Among the lines below, copy exactly those from the one with "offset VBM(GaAs0.625P0.375) −" through the one with "VBM(GaAs) − VBM(Al0.25Ga0.75As0.75Sb0.25)", counting both ends.

━━━ ENTRIES SHOWN

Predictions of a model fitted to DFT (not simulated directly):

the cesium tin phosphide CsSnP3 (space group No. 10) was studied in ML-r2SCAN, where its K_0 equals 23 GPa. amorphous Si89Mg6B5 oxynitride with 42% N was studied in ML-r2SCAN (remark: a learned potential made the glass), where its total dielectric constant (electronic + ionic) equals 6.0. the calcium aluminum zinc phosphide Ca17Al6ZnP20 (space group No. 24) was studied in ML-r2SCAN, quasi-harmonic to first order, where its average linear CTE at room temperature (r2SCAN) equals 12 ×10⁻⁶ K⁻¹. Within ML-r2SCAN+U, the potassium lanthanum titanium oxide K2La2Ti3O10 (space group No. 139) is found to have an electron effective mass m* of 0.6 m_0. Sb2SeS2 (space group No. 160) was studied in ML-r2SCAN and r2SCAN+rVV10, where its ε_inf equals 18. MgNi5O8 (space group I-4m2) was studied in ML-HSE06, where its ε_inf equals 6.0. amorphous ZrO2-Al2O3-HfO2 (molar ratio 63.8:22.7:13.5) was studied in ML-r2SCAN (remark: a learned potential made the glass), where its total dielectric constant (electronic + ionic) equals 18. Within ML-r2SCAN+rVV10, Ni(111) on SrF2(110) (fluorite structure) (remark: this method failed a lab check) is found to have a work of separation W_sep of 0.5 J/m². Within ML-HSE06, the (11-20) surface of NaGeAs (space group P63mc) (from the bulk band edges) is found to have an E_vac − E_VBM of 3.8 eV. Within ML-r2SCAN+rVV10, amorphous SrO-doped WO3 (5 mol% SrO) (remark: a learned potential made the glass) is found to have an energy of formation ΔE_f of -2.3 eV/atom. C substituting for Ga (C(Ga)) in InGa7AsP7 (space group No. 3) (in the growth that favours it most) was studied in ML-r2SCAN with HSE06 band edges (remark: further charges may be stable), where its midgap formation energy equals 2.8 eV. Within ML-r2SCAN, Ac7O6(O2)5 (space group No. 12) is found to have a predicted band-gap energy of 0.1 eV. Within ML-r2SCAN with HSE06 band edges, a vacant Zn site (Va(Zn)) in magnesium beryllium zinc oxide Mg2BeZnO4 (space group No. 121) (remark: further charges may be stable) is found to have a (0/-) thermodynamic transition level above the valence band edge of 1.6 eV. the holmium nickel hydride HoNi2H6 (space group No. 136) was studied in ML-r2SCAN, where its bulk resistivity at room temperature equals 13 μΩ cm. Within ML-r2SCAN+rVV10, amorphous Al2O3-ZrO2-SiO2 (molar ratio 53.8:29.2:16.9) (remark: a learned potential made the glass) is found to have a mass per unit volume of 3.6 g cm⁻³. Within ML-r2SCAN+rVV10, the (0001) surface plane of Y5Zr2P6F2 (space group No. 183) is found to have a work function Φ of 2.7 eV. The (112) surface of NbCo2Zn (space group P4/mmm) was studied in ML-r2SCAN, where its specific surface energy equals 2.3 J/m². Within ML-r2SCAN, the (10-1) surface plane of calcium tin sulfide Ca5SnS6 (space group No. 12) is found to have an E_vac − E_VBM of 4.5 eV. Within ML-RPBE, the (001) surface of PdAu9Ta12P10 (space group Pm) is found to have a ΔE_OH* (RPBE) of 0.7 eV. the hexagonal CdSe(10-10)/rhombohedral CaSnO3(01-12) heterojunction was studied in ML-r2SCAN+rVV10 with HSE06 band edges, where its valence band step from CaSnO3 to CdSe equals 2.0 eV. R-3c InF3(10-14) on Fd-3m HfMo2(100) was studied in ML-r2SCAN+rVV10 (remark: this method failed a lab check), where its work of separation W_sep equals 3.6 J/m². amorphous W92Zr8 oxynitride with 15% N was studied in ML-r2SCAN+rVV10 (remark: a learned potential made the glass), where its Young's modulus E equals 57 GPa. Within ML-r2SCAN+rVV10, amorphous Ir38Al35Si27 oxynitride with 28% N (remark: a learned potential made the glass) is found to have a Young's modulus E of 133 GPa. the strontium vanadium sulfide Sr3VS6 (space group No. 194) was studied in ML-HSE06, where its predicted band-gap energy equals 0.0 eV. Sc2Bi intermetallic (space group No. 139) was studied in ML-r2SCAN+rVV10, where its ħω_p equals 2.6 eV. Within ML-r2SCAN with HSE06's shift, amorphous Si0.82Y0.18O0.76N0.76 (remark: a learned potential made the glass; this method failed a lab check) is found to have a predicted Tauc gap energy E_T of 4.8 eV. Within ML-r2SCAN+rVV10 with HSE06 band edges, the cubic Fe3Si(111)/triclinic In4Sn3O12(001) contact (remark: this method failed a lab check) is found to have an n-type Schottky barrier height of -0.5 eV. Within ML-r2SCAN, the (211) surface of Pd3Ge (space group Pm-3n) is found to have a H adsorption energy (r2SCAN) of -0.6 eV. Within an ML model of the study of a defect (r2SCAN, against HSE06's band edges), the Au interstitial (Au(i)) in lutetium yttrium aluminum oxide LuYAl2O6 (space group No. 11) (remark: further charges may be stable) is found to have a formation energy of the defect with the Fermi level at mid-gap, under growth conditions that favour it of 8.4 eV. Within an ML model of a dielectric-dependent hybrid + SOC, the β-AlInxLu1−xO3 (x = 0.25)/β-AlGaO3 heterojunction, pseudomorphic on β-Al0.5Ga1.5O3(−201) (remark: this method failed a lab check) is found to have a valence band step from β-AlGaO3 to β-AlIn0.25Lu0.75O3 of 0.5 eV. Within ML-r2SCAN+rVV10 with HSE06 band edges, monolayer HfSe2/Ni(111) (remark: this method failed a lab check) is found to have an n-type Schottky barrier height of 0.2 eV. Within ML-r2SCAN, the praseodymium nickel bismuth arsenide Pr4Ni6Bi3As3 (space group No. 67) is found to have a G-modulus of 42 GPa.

━━━━━━
━━━ ENTRIES SHOWN

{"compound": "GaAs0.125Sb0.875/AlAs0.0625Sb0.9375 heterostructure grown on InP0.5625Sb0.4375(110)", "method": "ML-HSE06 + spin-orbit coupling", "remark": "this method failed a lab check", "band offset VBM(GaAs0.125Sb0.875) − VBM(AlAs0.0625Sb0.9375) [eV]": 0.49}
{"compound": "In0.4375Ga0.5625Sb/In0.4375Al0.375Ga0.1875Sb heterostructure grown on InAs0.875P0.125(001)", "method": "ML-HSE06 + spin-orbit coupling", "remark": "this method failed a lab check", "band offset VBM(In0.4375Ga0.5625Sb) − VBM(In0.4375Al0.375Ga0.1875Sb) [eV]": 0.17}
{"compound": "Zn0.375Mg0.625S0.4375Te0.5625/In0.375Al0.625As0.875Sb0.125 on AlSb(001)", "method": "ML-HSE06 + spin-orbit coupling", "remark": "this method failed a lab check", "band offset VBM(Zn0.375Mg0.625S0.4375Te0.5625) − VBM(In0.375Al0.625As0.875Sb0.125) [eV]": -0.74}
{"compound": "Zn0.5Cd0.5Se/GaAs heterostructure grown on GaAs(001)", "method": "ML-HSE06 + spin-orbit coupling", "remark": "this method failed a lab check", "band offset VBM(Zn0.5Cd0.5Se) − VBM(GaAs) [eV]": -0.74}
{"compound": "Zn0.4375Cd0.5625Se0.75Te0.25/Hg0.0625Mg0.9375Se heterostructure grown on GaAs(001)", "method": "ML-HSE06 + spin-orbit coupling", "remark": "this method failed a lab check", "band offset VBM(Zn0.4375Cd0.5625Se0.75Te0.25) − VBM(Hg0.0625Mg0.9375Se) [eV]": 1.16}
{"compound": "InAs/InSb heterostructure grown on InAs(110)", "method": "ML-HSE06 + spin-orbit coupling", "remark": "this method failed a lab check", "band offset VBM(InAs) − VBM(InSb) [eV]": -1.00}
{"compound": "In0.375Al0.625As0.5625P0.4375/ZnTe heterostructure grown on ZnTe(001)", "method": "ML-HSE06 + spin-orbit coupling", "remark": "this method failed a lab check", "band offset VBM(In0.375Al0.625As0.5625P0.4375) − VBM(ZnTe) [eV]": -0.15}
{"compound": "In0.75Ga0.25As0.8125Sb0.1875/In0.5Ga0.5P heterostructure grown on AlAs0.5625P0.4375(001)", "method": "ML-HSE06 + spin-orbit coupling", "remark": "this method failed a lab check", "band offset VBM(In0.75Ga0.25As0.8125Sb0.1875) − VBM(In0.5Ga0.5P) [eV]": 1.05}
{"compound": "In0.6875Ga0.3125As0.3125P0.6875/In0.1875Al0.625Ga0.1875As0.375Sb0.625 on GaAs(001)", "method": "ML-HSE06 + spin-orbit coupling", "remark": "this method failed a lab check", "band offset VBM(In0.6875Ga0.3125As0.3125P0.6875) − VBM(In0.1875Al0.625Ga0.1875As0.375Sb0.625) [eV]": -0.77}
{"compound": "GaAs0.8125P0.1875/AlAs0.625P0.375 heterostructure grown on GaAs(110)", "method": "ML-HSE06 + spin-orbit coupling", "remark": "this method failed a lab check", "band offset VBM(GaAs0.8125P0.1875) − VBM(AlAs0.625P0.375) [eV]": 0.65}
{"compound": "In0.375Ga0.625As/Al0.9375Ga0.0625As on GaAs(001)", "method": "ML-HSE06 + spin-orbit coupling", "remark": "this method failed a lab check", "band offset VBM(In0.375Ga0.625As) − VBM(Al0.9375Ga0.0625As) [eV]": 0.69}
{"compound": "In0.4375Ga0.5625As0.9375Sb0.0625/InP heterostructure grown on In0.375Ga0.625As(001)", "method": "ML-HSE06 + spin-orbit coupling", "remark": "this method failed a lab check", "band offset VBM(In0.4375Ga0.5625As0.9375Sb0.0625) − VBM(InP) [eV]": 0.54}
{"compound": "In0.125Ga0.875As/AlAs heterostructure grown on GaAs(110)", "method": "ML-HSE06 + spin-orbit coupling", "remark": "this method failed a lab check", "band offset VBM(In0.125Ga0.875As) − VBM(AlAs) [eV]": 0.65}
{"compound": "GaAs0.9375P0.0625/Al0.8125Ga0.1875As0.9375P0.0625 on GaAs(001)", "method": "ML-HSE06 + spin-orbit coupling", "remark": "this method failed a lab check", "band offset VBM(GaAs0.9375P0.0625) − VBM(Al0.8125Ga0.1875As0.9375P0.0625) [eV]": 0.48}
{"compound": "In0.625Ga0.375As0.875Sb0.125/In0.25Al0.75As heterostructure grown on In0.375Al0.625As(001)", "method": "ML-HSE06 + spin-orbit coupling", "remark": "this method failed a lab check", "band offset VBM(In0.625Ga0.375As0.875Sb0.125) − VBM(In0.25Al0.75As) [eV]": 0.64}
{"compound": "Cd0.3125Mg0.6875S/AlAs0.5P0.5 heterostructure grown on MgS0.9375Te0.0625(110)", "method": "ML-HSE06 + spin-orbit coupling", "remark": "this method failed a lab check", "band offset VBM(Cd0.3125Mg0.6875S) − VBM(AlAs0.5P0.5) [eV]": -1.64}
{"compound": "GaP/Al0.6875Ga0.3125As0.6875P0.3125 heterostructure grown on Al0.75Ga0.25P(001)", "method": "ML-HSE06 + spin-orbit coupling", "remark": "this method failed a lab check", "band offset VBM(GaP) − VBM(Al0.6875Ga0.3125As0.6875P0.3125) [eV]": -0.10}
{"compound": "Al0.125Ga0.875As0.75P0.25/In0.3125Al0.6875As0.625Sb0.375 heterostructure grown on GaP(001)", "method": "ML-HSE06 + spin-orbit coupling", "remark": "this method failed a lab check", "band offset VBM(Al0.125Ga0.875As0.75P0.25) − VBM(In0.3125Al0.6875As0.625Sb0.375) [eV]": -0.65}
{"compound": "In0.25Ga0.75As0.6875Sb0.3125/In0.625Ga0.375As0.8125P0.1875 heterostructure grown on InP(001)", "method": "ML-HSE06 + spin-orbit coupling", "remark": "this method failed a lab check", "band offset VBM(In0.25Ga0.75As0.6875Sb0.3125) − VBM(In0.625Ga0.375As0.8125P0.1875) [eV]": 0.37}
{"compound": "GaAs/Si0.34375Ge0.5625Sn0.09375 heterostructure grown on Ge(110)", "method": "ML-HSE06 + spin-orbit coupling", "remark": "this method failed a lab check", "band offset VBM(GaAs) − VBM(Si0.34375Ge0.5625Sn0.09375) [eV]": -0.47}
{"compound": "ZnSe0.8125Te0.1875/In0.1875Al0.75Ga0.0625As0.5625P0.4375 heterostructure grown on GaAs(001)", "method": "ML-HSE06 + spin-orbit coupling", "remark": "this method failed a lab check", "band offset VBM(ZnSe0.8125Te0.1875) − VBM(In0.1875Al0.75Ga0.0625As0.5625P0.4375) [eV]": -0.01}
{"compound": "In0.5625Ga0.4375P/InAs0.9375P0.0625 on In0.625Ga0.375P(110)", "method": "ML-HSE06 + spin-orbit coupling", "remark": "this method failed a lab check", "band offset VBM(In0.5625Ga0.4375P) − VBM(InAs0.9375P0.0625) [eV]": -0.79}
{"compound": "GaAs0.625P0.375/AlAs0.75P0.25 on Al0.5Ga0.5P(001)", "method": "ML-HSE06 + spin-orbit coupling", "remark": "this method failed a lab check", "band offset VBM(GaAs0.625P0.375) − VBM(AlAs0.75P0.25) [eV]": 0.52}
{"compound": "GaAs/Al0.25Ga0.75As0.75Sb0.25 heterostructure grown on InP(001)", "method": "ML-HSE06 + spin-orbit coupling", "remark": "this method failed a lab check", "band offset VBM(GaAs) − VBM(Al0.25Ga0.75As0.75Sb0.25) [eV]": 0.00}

━━━━━━

> _OUTPUT OF THE EXERCISE_:
{"compound": "GaAs0.625P0.375/AlAs0.75P0.25 on Al0.5Ga0.5P(001)", "method": "ML-HSE06 + spin-orbit coupling", "remark": "this method failed a lab check", "band offset VBM(GaAs0.625P0.375) − VBM(AlAs0.75P0.25) [eV]": 0.52}
{"compound": "GaAs/Al0.25Ga0.75As0.75Sb0.25 heterostructure grown on InP(001)", "method": "ML-HSE06 + spin-orbit coupling", "remark": "this method failed a lab check", "band offset VBM(GaAs) − VBM(Al0.25Ga0.75As0.75Sb0.25) [eV]": 0.00}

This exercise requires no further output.